### Aim of the exercise
What you need to produce from the material below is an exact transcription of the lines from the one with "H, in the growth" through the one with "Cl's site, in", both included, and no other line.

### Information
{"formula": "Mg3SbAs", "sg": "P-42m", "case": "As vacancy, in the growth that favours it most", "xc": "ML-r2SCAN+rVV10 with HSE06 band edges", "remark": "further charges may be stable", "formation energy in the -1 charge state with the Fermi level at the valence band maximum [eV]": 3.61}
{"formula": "WTe₂", "sg": "P6₃/mmc", "case": "V_W, under the most favorable growth conditions for the defect", "xc": "ML-r2SCAN+rVV10 with HSE06 band edges", "remark": "further charges may be stable", "formation energy in the -1 charge state with the Fermi level at the valence band maximum [eV]": 3.46}
{"formula": "Mn₃Cu₆Si₃Pb₂S₁₆", "sg": "P1̄", "case": "Ni_Si, under the most favorable growth conditions for the defect", "xc": "ML-r2SCAN with HSE06 band edges", "remark": "further charges may be stable", "formation energy in the -1 charge state with the Fermi level at the valence band maximum [eV]": 1.65}
{"formula": "Ag₂HgGeSe₄", "sg": "Pmn2₁", "case": "Ag_Hg, under the most favorable growth conditions for the defect", "xc": "ML-r2SCAN+rVV10 with HSE06 band edges", "remark": "further charges may be stable", "formation energy in the -1 charge state with the Fermi level at the valence band maximum [eV]": 0.55}
{"formula": "ordered Mg₀.₅Hg₀.₅S", "sg": "P4̄m2", "case": "F_S, under the most favorable growth conditions for the defect", "xc": "ML-r2SCAN with HSE06 band edges", "remark": "further charges may be stable", "formation energy in the -1 charge state with the Fermi level at the valence band maximum [eV]": 3.27}
{"formula": "Ba₂Mg₃F₁₀", "sg": "C2/m", "case": "O_F, under the most favorable growth conditions for the defect", "xc": "ML-r2SCAN with HSE06 band edges", "remark": "further charges may be stable", "formation energy in the -1 charge state with the Fermi level at the valence band maximum [eV]": 6.08}
{"formula": "Ra₂BiSbO₆", "sg": "R3̄", "case": "Sb_Bi, under the most favorable growth conditions for the defect", "xc": "ML-r2SCAN with HSE06 band edges", "remark": "further charges may be stable", "formation energy in the -1 charge state with the Fermi level at the valence band maximum [eV]": 3.42}
{"formula": "Cu2Al2SeS3", "sg": "C2", "case": "Tm on Cu's site, in the growth that favours it most", "xc": "ML-r2SCAN with HSE06 band edges", "remark": "further charges may be stable", "formation energy in the -1 charge state with the Fermi level at the valence band maximum [eV]": 6.81}
{"formula": "KNaRu2O6", "sg": "P4/mmm", "case": "interstitial H, in the growth that favours it most", "xc": "ML-r2SCAN with HSE06 band edges", "remark": "further charges may be stable", "formation energy in the -1 charge state with the Fermi level at the valence band maximum [eV]": 3.28}
{"formula": "GaS", "sg": "R3̄m", "case": "O_S, under the most favorable growth conditions for the defect", "xc": "ML-r2SCAN+rVV10 with HSE06 band edges", "remark": "further charges may be stable", "formation energy in the -1 charge state with the Fermi level at the valence band maximum [eV]": 3.17}
{"formula": "Sr₃AlP₃", "sg": "Cmce", "case": "Hᵢ, under the most favorable growth conditions for the defect", "xc": "ML-r2SCAN+rVV10 with HSE06 band edges", "remark": "further charges may be stable", "formation energy in the -1 charge state with the Fermi level at the valence band maximum [eV]": 2.60}
{"formula": "In2Ta3Cl9", "sg": "C2/m", "case": "S on Cl's site, in the growth that favours it most", "xc": "ML-r2SCAN+rVV10 with HSE06 band edges", "remark": "further charges may be stable", "formation energy in the -1 charge state with the Fermi level at the valence band maximum [eV]": 1.11}
{"formula": "Al₂TiO₅", "sg": "Cmcm", "case": "Co_Al, under the most favorable growth conditions for the defect", "xc": "ML-r2SCAN with HSE06 band edges", "remark": "further charges may be stable", "formation energy in the -1 charge state with the Fermi level at the valence band maximum [eV]": 3.35}
{"formula": "ordered Mg₀.₇₅Hg₀.₂₅Te", "sg": "P4̄3m", "case": "Al_Mg, under the most favorable growth conditions for the defect", "xc": "ML-r2SCAN+rVV10 with HSE06 band edges", "remark": "further charges may be stable", "formation energy in the -1 charge state with the Fermi level at the valence band maximum [eV]": 3.19}
{"formula": "Zn₂BeO₃", "sg": "Imm2", "case": "Hᵢ, under the most favorable growth conditions for the defect", "xc": "ML-r2SCAN with HSE06 band edges", "remark": "further charges may be stable", "formation energy in the -1 charge state with the Fermi level at the valence band maximum [eV]": 5.73}
{"formula": "Au₂TiSe₃", "sg": "C2/m", "case": "V_Se, under the most favorable growth conditions for the defect", "xc": "ML-r2SCAN with HSE06 band edges", "remark": "further charges may be stable", "formation energy in the -1 charge state with the Fermi level at the valence band maximum [eV]": 2.43}
{"formula": "Ca₂TiSnSi₂O₁₀", "sg": "P1̄", "case": "Ni_Si, under the most favorable growth conditions for the defect", "xc": "ML-r2SCAN with HSE06 band edges", "remark": "further charges may be stable", "formation energy in the -1 charge state with the Fermi level at the valence band maximum [eV]": 4.58}
{"formula": "SrSnF6", "sg": "R-3", "case": "Cr on Sn's site, in the growth that favours it most", "xc": "ML-r2SCAN with HSE06 band edges", "remark": "further charges may be stable", "formation energy in the -1 charge state with the Fermi level at the valence band maximum [eV]": 5.12}
{"formula": "RbBSe₃", "sg": "P2₁/c", "case": "N_Se, under the most favorable growth conditions for the defect", "xc": "ML-r2SCAN+rVV10 with HSE06 band edges", "remark": "further charges may be stable", "formation energy in the -1 charge state with the Fermi level at the valence band maximum [eV]": 3.93}
{"formula": "Sc₂O₃", "sg": "P2₁/c", "case": "F_O, under the most favorable growth conditions for the defect", "xc": "ML-r2SCAN with HSE06 band edges", "remark": "further charges may be stable", "formation energy in the -1 charge state with the Fermi level at the valence band maximum [eV]": 6.25}
{"formula": "Cu₃NbTe₄", "sg": "P4̄3m", "case": "Ho_Nb, under the most favorable growth conditions for the defect", "xc": "ML-r2SCAN+rVV10 with HSE06 band edges", "remark": "further charges may be stable", "formation energy in the -1 charge state with the Fermi level at the valence band maximum [eV]": 2.52}
{"formula": "KY₂Po₃Cl", "sg": "P2₁/m", "case": "Sn_Y, under the most favorable growth conditions for the defect", "xc": "ML-r2SCAN+rVV10 with HSE06 band edges", "remark": "further charges may be stable", "formation energy in the -1 charge state with the Fermi level at the valence band maximum [eV]": 1.51}
{"formula": "MoSe₂", "sg": "P6₃/mmc", "case": "Nb_Mo, under the most favorable growth conditions for the defect", "xc": "ML-r2SCAN+rVV10 with HSE06 band edges", "remark": "further charges may be stable", "formation energy in the -1 charge state with the Fermi level at the valence band maximum [eV]": 0.38}
{"formula": "V2PdO6", "sg": "C2/m", "case": "Pd on V's site, in the growth that favours it most", "xc": "ML-r2SCAN+rVV10 with HSE06 band edges", "remark": "further charges may be stable", "formation energy in the -1 charge state with the Fermi level at the valence band maximum [eV]": 3.67}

### Result of this exercise
{"formula": "KNaRu2O6", "sg": "P4/mmm", "case": "interstitial H, in the growth that favours it most", "xc": "ML-r2SCAN with HSE06 band edges", "remark": "further charges may be stable", "formation energy in the -1 charge state with the Fermi level at the valence band maximum [eV]": 3.28}
{"formula": "GaS", "sg": "R3̄m", "case": "O_S, under the most favorable growth conditions for the defect", "xc": "ML-r2SCAN+rVV10 with HSE06 band edges", "remark": "further charges may be stable", "formation energy in the -1 charge state with the Fermi level at the valence band maximum [eV]": 3.17}
{"formula": "Sr₃AlP₃", "sg": "Cmce", "case": "Hᵢ, under the most favorable growth conditions for the defect", "xc": "ML-r2SCAN+rVV10 with HSE06 band edges", "remark": "further charges may be stable", "formation energy in the -1 charge state with the Fermi level at the valence band maximum [eV]": 2.60}
{"formula": "In2Ta3Cl9", "sg": "C2/m", "case": "S on Cl's site, in the growth that favours it most", "xc": "ML-r2SCAN+rVV10 with HSE06 band edges", "remark": "further charges may be stable", "formation energy in the -1 charge state with the Fermi level at the valence band maximum [eV]": 1.11}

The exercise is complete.